▶ _EXERCISE_
What is needed is an exact copy of the entries below, from the line that contains "CH3CH2C(O)CHCHCCH* + O*" through the final line, both included, and nothing else.

(Saved data entries)

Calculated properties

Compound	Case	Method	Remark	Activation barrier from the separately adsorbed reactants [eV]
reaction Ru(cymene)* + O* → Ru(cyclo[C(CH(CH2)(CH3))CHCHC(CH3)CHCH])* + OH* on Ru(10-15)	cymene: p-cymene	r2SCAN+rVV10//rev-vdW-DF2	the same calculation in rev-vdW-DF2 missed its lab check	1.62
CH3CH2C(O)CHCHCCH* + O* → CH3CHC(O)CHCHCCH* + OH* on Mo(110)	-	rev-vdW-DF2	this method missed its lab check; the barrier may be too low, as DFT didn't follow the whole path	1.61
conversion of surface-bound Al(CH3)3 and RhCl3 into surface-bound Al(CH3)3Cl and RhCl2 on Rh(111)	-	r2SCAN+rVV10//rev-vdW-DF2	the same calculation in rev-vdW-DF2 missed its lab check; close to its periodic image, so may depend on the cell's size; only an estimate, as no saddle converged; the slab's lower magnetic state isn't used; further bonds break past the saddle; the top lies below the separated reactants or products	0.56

▶ _RESPONSE_
CH3CH2C(O)CHCHCCH* + O* → CH3CHC(O)CHCHCCH* + OH* on Mo(110)	-	rev-vdW-DF2	this method missed its lab check; the barrier may be too low, as DFT didn't follow the whole path	1.61
conversion of surface-bound Al(CH3)3 and RhCl3 into surface-bound Al(CH3)3Cl and RhCl2 on Rh(111)	-	r2SCAN+rVV10//rev-vdW-DF2	the same calculation in rev-vdW-DF2 missed its lab check; close to its periodic image, so may depend on the cell's size; only an estimate, as no saddle converged; the slab's lower magnetic state isn't used; further bonds break past the saddle; the top lies below the separated reactants or products	0.56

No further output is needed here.